Quote the whole listing word for word, please.

******

Computed values

According to hybrid DFT (HSE06), NdPmF6 (P321, No. 150) (remark: 4f levels left out) has a calculated least direct gap of 10.04 eV.

At the hybrid DFT (HSE06) level, Ba6Cd2As2S5 (R-3m) shows a calculated least direct gap of 1.46 eV.

At the hybrid DFT (HSE06) level, Ba2PdHfO5 (P4/mmm) shows a calculated least direct gap of 3.38 eV, a calculated band gap with spin-orbit coupling of 3.32 eV, a density of 7.73 g/cm³ and an energy above competing phases of 15 meV/atom.

According to hybrid DFT (HSE06), ordered Mg0.25Hg0.75Se (P-43m, No. 215) has a calculated least direct gap of 0.76 eV.

According to hybrid DFT (HSE06), YPtSbO6 (P-31c) has a calculated least direct gap of 4.24 eV.

According to hybrid DFT (HSE06), GdLuO3 (R-3, No. 148) has a calculated least direct gap of 5.82 eV.

According to r²SCAN+U, SmVO3 (Pnma) (remark: 4f levels left out) has a calculated least direct gap of 1.31 eV.

According to hybrid DFT (HSE06), Ag8MnGa7O8SeS7 (P1) has a calculated least direct gap of 0.90 eV.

******

#### Written solution
Computed values

According to hybrid DFT (HSE06), NdPmF6 (P321, No. 150) (remark: 4f levels left out) has a calculated least direct gap of 10.04 eV.

At the hybrid DFT (HSE06) level, Ba6Cd2As2S5 (R-3m) shows a calculated least direct gap of 1.46 eV.

At the hybrid DFT (HSE06) level, Ba2PdHfO5 (P4/mmm) shows a calculated least direct gap of 3.38 eV, a calculated band gap with spin-orbit coupling of 3.32 eV, a density of 7.73 g/cm³ and an energy above competing phases of 15 meV/atom.

According to hybrid DFT (HSE06), ordered Mg0.25Hg0.75Se (P-43m, No. 215) has a calculated least direct gap of 0.76 eV.

According to hybrid DFT (HSE06), YPtSbO6 (P-31c) has a calculated least direct gap of 4.24 eV.

According to hybrid DFT (HSE06), GdLuO3 (R-3, No. 148) has a calculated least direct gap of 5.82 eV.

According to r²SCAN+U, SmVO3 (Pnma) (remark: 4f levels left out) has a calculated least direct gap of 1.31 eV.

According to hybrid DFT (HSE06), Ag8MnGa7O8SeS7 (P1) has a calculated least direct gap of 0.90 eV.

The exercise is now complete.